ASSIGNMENT.
Here is the task for the records below: repeat exactly the lines from the one with "CsTeCrO6 (P21/c) is 16.99" to the one with "amorphous Si87Ni8Sr5 oxide", both included, and nothing else.
[Opening MATERIAL PROVIDED section]
Estimates, from a fitted model

compound | ML-estimated volume per atom [Å³ per atom]
LaH₂ClO₂ is 13.40
MnSnSO₆ (P321) is 12.60
LaPPd is 20.8
Ti₆Cr₂O is 14.40
FeC4N2Cl2F10 is 14.99
Br8H8O5Si6Ta2 is 20.8
SnPF₇ is 14.27
Tb₃ScSb₂ is 26.7
SeYb₂ is 27.8
Mg₀.₂Ti₀.₈N is 9.60
Pd₇Si₂ is 14.21
Rb₂MnFeC₆O₆ is 15.64
FeNiO2 is 9.97
Ti₆Al₆Ge₂O₂₅ is 10.71
CsTeCrO6 (P21/c) is 16.99
LiFeSe2O6 is 13.04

crystal & functional & remark & dens. [g/cm³] \\
\hline
lanthanum aluminum tungsten titanium oxynitride glass (Al/(La+Al+W+Ti) = 0.17, W/(La+Al+W+Ti) = 0.11, Ti/(La+Al+W+Ti) = 0.09, N/(N+O) = 0.46) & ML-r2SCAN+rVV10 & a learned potential made the glass & 6.0 \\
Se₀.₅₈Sn₀.₁₉As₀.₁₅Ge₀.₀₈ glass & ML-r2SCAN+rVV10 & a learned potential made the glass & 4.9 \\
amorphous Au48Hf23Si18Zr11 oxynitride with 50% N & ML-r2SCAN+rVV10 & a learned potential made the glass & 8.4 \\
amorphous Si87Ni8Sr5 oxide & ML-r2SCAN+rVV10 & a learned potential made the glass & 2.5 \\
amorphous B91Ir9 oxide & ML-r2SCAN+rVV10 & a learned potential made the glass & 2.5 \\
zirconium hafnium oxynitride glass (Hf/(Zr+Hf) = 0.34, N/(N+O) = 0.43) & ML-r2SCAN+rVV10 & a learned potential made the glass & 7.1 \\
hafnium aluminum oxynitride glass (Al/(Hf+Al) = 0.2, N/(N+O) = 0.67) & ML-r2SCAN+rVV10 & a learned potential made the glass & 9.2 \\
amorphous Si21Sn11Se68 & ML-r2SCAN+rVV10 & a learned potential made the glass & 3.9 \\
amorphous Si61Fe39 oxynitride with 34% N & ML-r2SCAN+rVV10 & a learned potential made the glass & 3.4 \\
Te$_{43}$Ga$_{37}$Se$_{20}$ glass & ML-r2SCAN+rVV10 & a learned potential made the glass & 5.2 \\
Si₀.₆₇Nb₀.₂₄Al₀.₀₉O₂.₀₈ glass & ML-r2SCAN+rVV10 & a learned potential made the glass & 2.7 \\
Sb₀.₄₆Se₀.₃₃Hf₀.₁₈S₀.₀₃ glass & ML-r2SCAN+rVV10 & a learned potential made the glass & 6.8 \\
amorphous Si59La31Al10 oxynitride with 13% N & ML-r2SCAN+rVV10 & a learned potential made the glass & 4.0 \\
amorphous Si57Sc37B6 oxynitride with 12% N & ML-r2SCAN+rVV10 & a learned potential made the glass & 2.9 \\
amorphous Ge66Nb34 & ML-r2SCAN+rVV10 & a learned potential made the glass & 6.9 \\
Se₀.₆₃Si₀.₂₂Te₀.₁₅ glass & ML-r2SCAN+rVV10 & a learned potential made the glass & 3.9 \\
Ti₀.₈₁La₀.₁₉O₁.₉₁ glass & ML-r2SCAN+rVV10 & a learned potential made the glass & 4.5 \\
Zn₀.₆Sn₀.₂₁Al₀.₁₁W₀.₀₈O₁.₄₃ glass & ML-r2SCAN+rVV10 & a learned potential made the glass & 5.9 \\
B₀.₄₉W₀.₃₄Si₀.₁₇ glass & ML-r²SCAN & a learned potential made the glass & 10.9 \\
amorphous Ta52B37P11 oxide & ML-r2SCAN+rVV10 & a learned potential made the glass & 5.3 \\
silicon barium zirconium oxynitride glass (Ba/(Si+Ba+Zr) = 0.24, Zr/(Si+Ba+Zr) = 0.1, N/(N+O) = 0.22) & ML-r2SCAN+rVV10 & a learned potential made the glass & 3.7 \\
amorphous Zn35B31Si21In13 oxide & ML-r2SCAN+rVV10 & a learned potential made the glass & 4.0 \\
amorphous Si59Al28P13 oxide & ML-r2SCAN+rVV10 & a learned potential made the glass & 2.3 \\
Al₀.₈₆Ta₀.₁₄ glass & ML-r²SCAN & a learned potential made the glass & 5.2 \\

Estimates, from a fitted model

Columns: ML-estimated thermal conductivity [W/(cm K)]; ML-estimated highest phonon frequency ω_max [cm^-1]; ML-estimated bulk modulus [gigapascals]; ML-estimated shear modulus [gigapascals]
CuH2Mn2O9 | 0.0239 1888 25.4 16.3
KAlW2O8 (potassium aluminum tungstate) | 0.0272 1019 42.0 28.2
KLaS4Sn | 0.0107 367 24.7 13.4
As6Cd5Rb2SrZn2 | 0.0103 213 39.3 22.2
LaYS2.97Se0.03 | 0.0139 336 76 33.6
BaK2O4Ti | 0.0151 768 50 22.2
CsF4Ga | 0.0165 594 33.9 19.3
AgCsTe | 0.0075 129 21.9 12.3
Ca2.71Gd1.29Bi3 | 0.0170 190 42.6 25.6
Fe3Se6Si2 | 0.0268 520 42.1 21.1
Cd3KP3Zn | 0.0169 296 44.5 22.4
BiEuO6Sr2 (P21/c, No. 14) | 0.0223 654 123 53
KPb2Br5 (I4/mcm) | 0.00389 155 15.8 8.2
Br4I2PbRb2 | 0.00324 175 12.1 5.8
ZnSb0.95Bi0.05 | 0.0284 196 55 31.0
CdSi0.85Sn0.15P2 | 0.080 494 83 38.5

Estimates, from a fitted model

compound | ML-estimated bulk modulus [GPa]
Lu$_{0.4}$Tm$_{0.6}$VO$_4$ = 140
ZnCr2Te4 = 57
Pm-3m Sc0.87Zr0.13F3.1 = 67
P-3m1 Rb3Au2Cl9 = 13
Bi$_{0.8}$In$_{3.2}$GeTe$_7$ = 28
Sr1.01Sn1.01Fe0.009Ni0.001Si0.98O5 = 110
CaCrO$_{3.8}$S$_{0.2}$ (I4$_1$/amd, No. 141) = 90
Na2Fe2B2O7 = 80
EuCuOS = 100
LiAlSi$_2$N$_4$ = 190
Fe$_3$TeCl$_{15}$ = 13
LiW2O6 = 130
NiPd$_2$S$_4$O$_{11}$ = 26
Y1.83In0.17O3 = 150
LaO(ClO3) = 59
Mn0.15Fe0.85 = 140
According to ML-r²SCAN+rVV10, C19H17NS [P-1] has a shear elastic modulus of 4.81 GPa.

Machine-learning estimates:

Calculations on antimony interstitial migration in ordered In$_{0.125}$Al$_{0.875}$Sb (F$\bar{4}$3m, cubic) (path: the easiest) with ML-HSE06 on a learned potential's paths yield a migration energy of 0.62 eV.

With ML-r2SCAN on a learned potential's paths, we obtain for B migration by the vacancy mechanism in Mo2PdB2 (Immm) (path: the easiest) a migration energy of 1.94 eV.

Calculations on Bi migration by the vacancy mechanism in Na3Bi2ScS6 (C2/m) (charge: 1, path: the easiest) with ML-HSE06 on a learned potential's paths yield a migration energy of 1.63 eV.

Calculations on strontium diffusion via vacancies in SrCu$_{2}$O$_{3}$ (Cmmm, orthorhombic) (ion charge: 2, path: the easiest) with ML-HSE06 on a learned potential's paths yield a migration energy of 2.54 eV.

With ML-r2SCAN on a learned potential's paths, we obtain for nitrogen interstitial migration in Sc$_{3}$CuN (Pm$\bar{3}$m, cubic) (path: the easiest) a migration energy of 1.67 eV.

Calculations on germanium diffusion via vacancies in CaAlGe$_{2}$ (P$\bar{3}$m1, trigonal) (path: the easiest) with ML-r2SCAN on a learned potential's paths yield a migration energy of 0.85 eV.

With ML-HSE06 on a learned potential's paths, we obtain for beryllium interstitial migration in BeZn$_{3}$Se$_{4}$ (P$\bar{4}$3m, cubic) (ion charge: 2, path: the easiest) a migration energy of 0.80 eV.

Calculations on Zr migration by the interstitial mechanism in Li16HfZr3O16 (Amm2) (charge: 2, path: the easiest) with ML-HSE06 on a learned potential's paths yield a migration energy of 1.92 eV.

Output of a DFT surrogate (not calculations)

Compound, Space group, Theory, Static permittivity
WSiO5, Pnma, ML-r2SCAN meta-GGA, 15.9
KHfTiCr4ClO10, P6/mmm, ML-r²SCAN and r²SCAN+rVV10, 12.6
HgZn4Si5As10, C2, ML-r²SCANh, 12.8
Ca2FeTcO6, P21/c, ML-PBEsol+U, 36.5
SrCa(CO3)2, P21/m, ML-r2SCAN meta-GGA, 8.8
HfMo3O6, R-3, "ML-r²SCAN+U, with HSE06's ε∞", 12.8
Cs5Zn4Fe6O20, R32, ML-r²SCAN+U and HSE06, 10.6
MgBAsO5, P21/c, ML-r2SCAN meta-GGA, 7.8
Tb3Ti4AlO12, P-1, ML-r²SCAN+U and HSE06, 18.7
Ca2HfPtO6, P21/c, ML-PBEsol+U, 17.9
Mo3Se4S2, P2/m, ML-r²SCAN and r²SCAN+rVV10, 12.5
W2MoTe4Se2, P3m1, ML-r²SCAN and r²SCAN+rVV10, 14.1
Li2VF6, Pnma, ML-r²SCAN and r²SCAN+rVV10, 8.2
Sr3TiGe2Ru3O15, C2/c, ML-r2SCAN meta-GGA, 20.1
K3Rb2Sb5Te5O30, P312, ML-HSE06 hybrid DFT, 7.3
InSbO4, C2/c, ML-r2SCAN meta-GGA, 14.2
RbZnBe3F9, P-6c2, ML-r2SCAN meta-GGA, 4.66
LuWO4Br, C2/m, ML-r2SCAN meta-GGA, 9.1
Y6Si4AgCS16, P21, ML-r²SCAN and r²SCAN+rVV10, 15.1
BaMnO(BO3), Pnma, ML-r²SCAN+U and HSE06, 12.1
RaCaDy4O8, Pmc21, ML-PBE0, 21.0
Pb2(OH)2BrCl, Cm, ML-r2SCAN meta-GGA, 24.2
BaCo2Nb2O8, R-3, ML-r²SCAN+U and HSE06, 11.6
SrO2, I4/mmm, ML-r²SCANh, 11.7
Compound & Space group & Functional & Estimated band gap [eV] \\
\hline
In7 Ir1 Mo1 O8 & No. 12 & ML-DFT-HSE06 & 0.70 \\
Am6WO12 & R-3 & ML-DFT-HSE06 & 1.70 \\
Mg2 Se3 Sr2 Te1 & No. 4 & ML-DFT-HSE06 & 3.13 \\
Al2 Mo1 O6 & No. 2 & ML-DFT-HSE06 & 3.63 \\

Estimates, from a fitted model

ML-estimated compression modulus [gigapascals]:
TbTaAlC | 134
Na2FeGeH8S8 | 22.1
NiGeO3 | 203
TiSiTe | 40.1
Ta2CuO6 | 197
BPt2 | 251
Ta3Br8 | 21.5
BaSc2(As2O7)2 | 64
BaCr4FeSe8 | 55
F3P | 5.1
KBSi3O8 [#2] | 65
CuCl2O6 [#4] | 18.8
Hf2PtC | 221
CsCd3 [#140] | 19.4
Os2.1Fe0.9Sb1.1 [P6322] | 235
Mn0.5Zn3.5 | 86
Au0.19Co0.81Se2 | 90
Sr0.85Tb0.15 | 13.6
ReSeF9 | 14.2
Ba2Y(CdSe2)4 | 42.4
SrSe0.6S0.4 | 50.0
InO2 | 187
Ni2Mo3C0.45N0.55 | 340
HfPd2 | 162
MnGaCoIr | 198
Fe3Ni2O7 | 186
O3Br | 13.4
Li2PdN4O12 | 21.7
H9SbGe4N4 | 17.4
Y6Si7NiO24 | 161
Ga0.04Au0.96Br | 16.9
IrPd | 266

Machine-learning estimates for real and hypothetical materials (not simulated directly)

Ga3RhCa [Pm-3m]
functional: ML-r2SCAN meta-GGA
solar absorptance α_s (opaque): 44.0 %

Ag2InAlBa [Pm]
functional: ML-r2SCAN meta-GGA
solar absorptance α_s (opaque): 36.7 %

Estimates, from a fitted model

For each compound: ML-estimated atomic volume [Å³]; ML-estimated thermal conductivity κ [W/(m K)]
HoIn4Ni3O12: 11.05, 2.7
TlIrF6: 15.42, 1.3
K5PrCu2N12O24: 13.74, 1.6
PrRhPb2: 24.2, 12
NdRh3P: 16.02, 15
tetragonal EuH3CSeO7 (P4_1): 11.09, 2.3
CaH6Zr3N2Cl2: 13.12, 3.2
H6P4O3C3: 12.37, 3.1
Sb2.3As0.7S2: 24.8, 1.0
CuVBr2O8: 14.42, 1.6
K2Ca3Si3O10: 14.12, 2.3
SbF: 21.3, 7.0
Li5Zn3P5O18: 11.18, 2.3
LiPH3C2N3O4: 10.10, 1.5
orthorhombic MgSnAg2S4 (Pmn2_1): 23.6, 0.8
Sm2Co2SiC: 17.29, 3.9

Output of a DFT surrogate for possibly hypothetical materials

formula; space group; method; remark; result
Cu2GeTe3 (010) (Imm2)/ZnIn2Te4 (100) (I-4) contact; -; ML-r2SCAN+rVV10 with HSE06 band edges; this method failed a lab check; Schottky barrier to the conduction band 0.65 eV
HfNi2Ga on a GaN (0001) substrate; -; ML-r2SCAN with HSE06 band edges; this method failed a lab check; Schottky barrier to the conduction band 0.59 eV
K2La11Cu6Si2Ge12; P-62m; ML-DFT-r2SCAN; -; estimated E_gap 0.00 eV
monolayer GaTe on PdBi2; -; ML-r2SCAN+rVV10; -; energy per unit area to separate the interface into unrelaxed slabs 0.27 J/m2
Approximate values from a learned model for real and hypothetical materials (not simulated directly)

formula, symmetry, system, method, formation energy E_f [eV]
Zr6Si, P4/nbm, "neutral Si vacancy, Si-rich", ML-DFT-r2SCAN, 3.31
Au5In3, "C2/c, monoclinic", "neutral Au vacancy defect, at the Au-rich extreme", ML-DFT-r2SCAN, 0.22
O5SrTi2, "Pnma, orthorhombic", "neutral O vacancy defect, at the O-rich extreme", ML-DFT-r2SCAN, 5.59
AuInMg2S4, "I-42m, tetragonal", "neutral Mg vacancy defect, at the Mg-rich extreme", ML-r2SCAN+rVV10, 5.25
MgV2O6, C2/c, "neutral Mg vacancy, Mg-rich", ML-DFT-r2SCAN, 10.13
CuMn2NiTe4, "I-42m, tetragonal", "neutral Cu vacancy defect, at the Cu-rich extreme", ML-DFT-r2SCAN, 0.67
MgO11Zr5, "P4bm, tetragonal", "neutral Mg vacancy defect, at the Mg-rich extreme", ML-DFT-r2SCAN, 8.47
[Closing MATERIAL PROVIDED section]
EXERCISE RESULT.
CsTeCrO6 (P21/c) is 16.99
LiFeSe2O6 is 13.04

crystal & functional & remark & dens. [g/cm³] \\
\hline
lanthanum aluminum tungsten titanium oxynitride glass (Al/(La+Al+W+Ti) = 0.17, W/(La+Al+W+Ti) = 0.11, Ti/(La+Al+W+Ti) = 0.09, N/(N+O) = 0.46) & ML-r2SCAN+rVV10 & a learned potential made the glass & 6.0 \\
Se₀.₅₈Sn₀.₁₉As₀.₁₅Ge₀.₀₈ glass & ML-r2SCAN+rVV10 & a learned potential made the glass & 4.9 \\
amorphous Au48Hf23Si18Zr11 oxynitride with 50% N & ML-r2SCAN+rVV10 & a learned potential made the glass & 8.4 \\
amorphous Si87Ni8Sr5 oxide & ML-r2SCAN+rVV10 & a learned potential made the glass & 2.5 \\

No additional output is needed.